> Exercise requirements
Begin with the first line of the entries below and reproduce each line exactly, ending with the line that holds "formula, system, functional, remark, result".

> Input data
Calculated properties

formula, system, functional, remark, result
amorphous InGaZnO4 bearing 6.9 OH groups per square nanometer, "Cl atom (bonded to Ta; Cl-Ta 2.29 Å; one of 2 alike) of intact adsorbed TaCl5, areal coverage of 0.86 per square nanometer", r2SCAN ΔSCF on r2SCAN+rVV10 geometries, "its lab check passed, but had no case like this; one small patch, and a learned potential made the glass; the surface is metastable, as it has a lower form; at best metastable, as a reacted form is lower; a bond of the surface opens", "core-level Cl 2p3/2 binding energy (from the vacuum level of the adsorbate-free surface, calibrated to one measured line) 203.97 eV"
La substituting for Zr paired with an O vacancy at the 180° domain wall on (010) in polar orthorhombic (Pca2₁) ZrO2, "wall propagation by O passage through the cation plane, tetragonal mode flipped with zero polar-layer shift (local Pbca stacking), total defect charge +1, sites (0, 0, 0) and (-0.25, -0.25, -0.25) of the nonpolar prototype cell, 3-fold O site, areal pair density 1/(54 Å²)", HSE06 on r2SCAN+rVV10 geometries, not checked against measurements, barrier for the same area of wall without the defect 0.768 eV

Calculated properties

## Li2CoIn8 (P4/mmm), (101) surface
r2SCAN meta-GGA results
surface energy: 0.61 J m-2

## ZrAuGa (#187), gap: HSE06
Meep, on r²SCAN results
reticle-induced offset in best focus between two pitches: 8.3 nm
contrast for dense lines and spaces on the mask: 93.0 %

## InAlO$_3$ (#194)
HSE06 hybrid DFT results
computed minimum direct band gap: 4.39 eV
bandgap calculated with spin–orbit coupling (SOC): 4.06 eV

## Nb$_2$CAs MAX phase
r²SCAN+rVV10 results
net magnetic moment μ: 0.00 Bohr magnetons per atom

## Y$_3$AlO (#221)
r²SCAN, with independent particles results
imaginary refractive index k of the film at 365 nm: 2.19
real part of the film's complex refractive index at 365 nm: 1.69

## Zr$_4$CuGe (#97)
r2SCAN meta-GGA results
density ρ: 7.06 g/cm3
E$_{hull}$ (compound itself excluded from the hull): 28 meV per atom
cohesive energy E$_c$: 5.53 eV per atom
D(E$_F$): 1.22 per eV per atom

## NiAs-type rhodium monotelluride
r²SCAN+rVV10 results
plasma frequency along the a axis: 5.20 eV
plasma frequency along the b axis: 5.20 eV
plasma frequency along the c axis: 6.46 eV
maximum directional plasma frequency ω$_p$,max: 6.46 eV

## Y6Co2In (Immm)
r2SCAN meta-GGA results
compression modulus: 54 GPa

## Tl3TaSe4 (I-43m)
r²SCAN+rVV10 results
modulus of elasticity in shear: 8 GPa
modulus of elasticity in tension: 21 GPa

## SmMnSi (#129)
r2SCAN meta-GGA results
compression modulus: 81 GPa

## silicon monotelluride (#160), (01$\bar{1}$5) surface
r²SCAN+D4 results
surface energy: 0.36 J m-2

## Sc$_2$TcSi$_2$ (#12)
r2SCAN meta-GGA results
density ρ: 4.63 g/cm3
E$_{hull}$ (compound itself excluded from the hull): 16 meV per atom
cohesive energy E$_c$: 5.53 eV per atom
D(E$_F$): 0.45 per eV per atom

## Ta2N (P-31m), (10-11) surface
r2SCAN meta-GGA results
surface energy: 2.94 J m-2

## Ca$_2$TmTaO$_6$ (#44)
HSE06 with independent particles, at long wavelengths results
static birefringence Δn (HSE06, IPA): 0.009
n(0) (HSE06, IPA): 1.88

## CaY$_2$Te$_4$ (#10), (10$\bar{1}$) surface
r2SCAN meta-GGA results
surface energy: 0.40 J m-2

## Mn3Sn (Fm-3m), (210) surface
r2SCAN meta-GGA results
remark: perhaps lowered by a distortion
surface energy: 1.13 J m-2

## Ag$_2$MgSnS$_4$ (#111), (001) surface
r²SCAN+rVV10 results
IP: 5.53 eV

## LiCaSb (Pnma)
r²SCANh results
static k value: 16.1

## FeCo5 (P-3m1)
r2SCAN meta-GGA results
compression modulus: 204 GPa

## CsLiZnTe$_2$ (#119)
Boltzmann equation in r²SCAN+rVV10 results
Wigner coherence term as a fraction of the total lattice thermal conductivity at 300 K (r2SCAN, Boltzmann transport): 3.00 %
r2SCAN Boltzmann-transport lattice thermal conductivity anisotropy (highest/lowest direction) at 300 K: 1.69
r2SCAN BTE phonon thermal conductivity κ$_{ph}$ in the direction of poorest heat conduction at 300 K: 1.25 W m-1 K-1
⟨Γ/ω⟩ (phonon BTE, r2SCAN, 300 K): 1.80 %
isotropically averaged lattice contribution to the thermal conductivity at 300 K (vdW-corrected r2SCAN): 1.83 W m-1 K-1

## ordered CdTe$_{0.25}$S$_{0.75}$ (#215)
r2SCAN meta-GGA results
ε$_∞$ (r2SCAN): 6.11

## Cd$_2$GeTe$_4$ (#82)
r²SCAN+rVV10 results
density ρ: 5.84 g/cm3
E$_{hull}$ (compound itself excluded from the hull): 5 meV per atom
cohesive energy E$_c$: 2.70 eV per atom

## WC-type molybdenum monocarbide
r²SCAN, harmonic results
maximum phonon wavenumber at the r2SCAN level: 721 cm-1
r2SCAN frequency of the softest cell-doubling mode (imaginary shown as negative): 218 cm-1
upper-to-lower edge frequency ratio of the lowest phonon band gap (r2SCAN, 1 if no gap): 1.31
harmonic ρc_v(298 K) from r2SCAN: 2.768 MJ/(m³·K)

## MgSnP2 (I-42d)
HSEsol results
computed band gap: 2.15 eV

Simulation summary

Tl4LaY3Te8 [R-3m, #166] | r2SCAN+rVV10 | average net Bader charge per Tl atom: 0.50 e | average net Bader charge per La atom: 1.71 e | average net Bader charge per Y atom: 1.86 e | average net Bader charge per Te atom: -1.16 e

{"formula": "Ba3MoO6", "sg": "P21/c", "xc": "r2SCAN", "bulk elastic modulus [GPa]": 103}
{"formula": "NaBiCl4", "sg": "P2/c", "xc": "r2SCAN", "bulk elastic modulus [GPa]": 21}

> Exercise answer
Calculated properties

formula, system, functional, remark, result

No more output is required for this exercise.